### Assigned task
From the data that follows, print exactly the lines starting at the one containing "Ag₂F(01-11) [P-3m1] deposited" and ending at the one containing "Pm-3m TbMg(111) on"; include both of them and nothing more.
******************************
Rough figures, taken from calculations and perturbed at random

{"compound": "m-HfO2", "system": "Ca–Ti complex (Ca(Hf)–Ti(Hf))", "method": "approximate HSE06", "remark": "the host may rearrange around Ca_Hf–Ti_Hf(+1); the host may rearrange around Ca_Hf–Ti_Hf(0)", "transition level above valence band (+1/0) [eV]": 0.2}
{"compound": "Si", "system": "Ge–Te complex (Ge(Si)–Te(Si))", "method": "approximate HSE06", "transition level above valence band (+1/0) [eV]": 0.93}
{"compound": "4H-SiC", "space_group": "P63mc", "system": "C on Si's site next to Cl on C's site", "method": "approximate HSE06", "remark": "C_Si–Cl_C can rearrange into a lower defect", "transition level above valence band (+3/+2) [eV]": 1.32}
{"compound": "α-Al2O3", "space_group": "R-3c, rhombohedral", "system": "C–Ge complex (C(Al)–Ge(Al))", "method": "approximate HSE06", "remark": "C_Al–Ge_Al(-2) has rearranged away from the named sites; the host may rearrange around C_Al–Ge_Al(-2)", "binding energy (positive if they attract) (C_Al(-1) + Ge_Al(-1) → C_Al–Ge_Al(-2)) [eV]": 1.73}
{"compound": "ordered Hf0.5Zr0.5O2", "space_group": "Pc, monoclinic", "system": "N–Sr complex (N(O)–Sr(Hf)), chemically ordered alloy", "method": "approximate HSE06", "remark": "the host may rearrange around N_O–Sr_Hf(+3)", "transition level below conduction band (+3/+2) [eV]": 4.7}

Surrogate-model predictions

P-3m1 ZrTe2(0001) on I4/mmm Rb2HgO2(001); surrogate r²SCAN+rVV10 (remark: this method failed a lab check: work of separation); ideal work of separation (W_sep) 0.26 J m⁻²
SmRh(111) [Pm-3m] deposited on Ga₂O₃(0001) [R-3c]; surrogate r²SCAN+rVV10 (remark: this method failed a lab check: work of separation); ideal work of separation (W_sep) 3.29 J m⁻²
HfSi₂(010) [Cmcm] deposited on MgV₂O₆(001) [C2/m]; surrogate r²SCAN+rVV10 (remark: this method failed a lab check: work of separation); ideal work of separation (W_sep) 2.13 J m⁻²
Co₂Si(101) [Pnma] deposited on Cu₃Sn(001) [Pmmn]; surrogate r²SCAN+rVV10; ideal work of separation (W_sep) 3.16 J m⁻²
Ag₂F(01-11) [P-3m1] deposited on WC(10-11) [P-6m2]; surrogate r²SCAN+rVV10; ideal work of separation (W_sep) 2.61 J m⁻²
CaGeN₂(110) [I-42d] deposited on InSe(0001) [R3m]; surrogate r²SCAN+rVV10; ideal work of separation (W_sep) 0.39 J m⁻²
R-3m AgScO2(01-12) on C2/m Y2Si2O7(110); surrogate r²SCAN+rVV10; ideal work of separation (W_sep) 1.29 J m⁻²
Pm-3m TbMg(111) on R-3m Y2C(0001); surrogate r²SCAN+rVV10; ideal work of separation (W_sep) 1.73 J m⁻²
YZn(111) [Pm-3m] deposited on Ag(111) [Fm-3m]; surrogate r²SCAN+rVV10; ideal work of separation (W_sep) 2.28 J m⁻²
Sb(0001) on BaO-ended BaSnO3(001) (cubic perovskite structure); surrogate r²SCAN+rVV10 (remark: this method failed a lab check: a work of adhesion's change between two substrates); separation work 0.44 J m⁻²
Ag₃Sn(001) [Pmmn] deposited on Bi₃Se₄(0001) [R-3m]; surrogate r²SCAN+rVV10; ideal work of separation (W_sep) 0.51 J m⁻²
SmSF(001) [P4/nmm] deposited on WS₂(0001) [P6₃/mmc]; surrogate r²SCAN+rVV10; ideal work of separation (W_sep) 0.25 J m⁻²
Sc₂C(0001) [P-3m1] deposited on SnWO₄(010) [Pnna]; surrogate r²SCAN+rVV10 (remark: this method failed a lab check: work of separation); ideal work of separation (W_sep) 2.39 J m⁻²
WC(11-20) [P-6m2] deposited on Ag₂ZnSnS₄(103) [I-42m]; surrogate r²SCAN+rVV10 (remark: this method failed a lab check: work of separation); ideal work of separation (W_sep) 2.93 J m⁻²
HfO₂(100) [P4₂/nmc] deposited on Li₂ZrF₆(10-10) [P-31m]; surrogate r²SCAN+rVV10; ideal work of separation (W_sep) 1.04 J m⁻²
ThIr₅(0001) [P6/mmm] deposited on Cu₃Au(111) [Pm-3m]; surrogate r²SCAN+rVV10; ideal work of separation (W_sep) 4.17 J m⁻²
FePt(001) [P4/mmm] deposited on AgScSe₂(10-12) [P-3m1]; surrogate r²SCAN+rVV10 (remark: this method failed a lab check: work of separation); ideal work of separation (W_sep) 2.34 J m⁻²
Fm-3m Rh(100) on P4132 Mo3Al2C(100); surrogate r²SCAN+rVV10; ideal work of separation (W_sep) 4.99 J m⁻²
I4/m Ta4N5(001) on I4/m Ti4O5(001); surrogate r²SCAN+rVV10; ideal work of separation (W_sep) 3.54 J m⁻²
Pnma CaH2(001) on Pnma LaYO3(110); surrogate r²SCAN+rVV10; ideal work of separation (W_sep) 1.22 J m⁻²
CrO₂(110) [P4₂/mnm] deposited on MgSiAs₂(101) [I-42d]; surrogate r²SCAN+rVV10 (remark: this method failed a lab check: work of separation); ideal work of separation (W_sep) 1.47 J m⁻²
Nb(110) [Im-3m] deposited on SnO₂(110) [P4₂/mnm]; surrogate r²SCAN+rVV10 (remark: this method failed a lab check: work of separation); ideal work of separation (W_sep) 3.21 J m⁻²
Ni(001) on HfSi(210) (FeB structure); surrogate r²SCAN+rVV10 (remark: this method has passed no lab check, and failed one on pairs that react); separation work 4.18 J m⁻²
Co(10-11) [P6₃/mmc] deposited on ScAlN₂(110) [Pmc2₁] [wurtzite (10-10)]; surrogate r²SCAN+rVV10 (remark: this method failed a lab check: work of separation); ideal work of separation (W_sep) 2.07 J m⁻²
******************************
### Solution to this exercise
Ag₂F(01-11) [P-3m1] deposited on WC(10-11) [P-6m2]; surrogate r²SCAN+rVV10; ideal work of separation (W_sep) 2.61 J m⁻²
CaGeN₂(110) [I-42d] deposited on InSe(0001) [R3m]; surrogate r²SCAN+rVV10; ideal work of separation (W_sep) 0.39 J m⁻²
R-3m AgScO2(01-12) on C2/m Y2Si2O7(110); surrogate r²SCAN+rVV10; ideal work of separation (W_sep) 1.29 J m⁻²
Pm-3m TbMg(111) on R-3m Y2C(0001); surrogate r²SCAN+rVV10; ideal work of separation (W_sep) 1.73 J m⁻²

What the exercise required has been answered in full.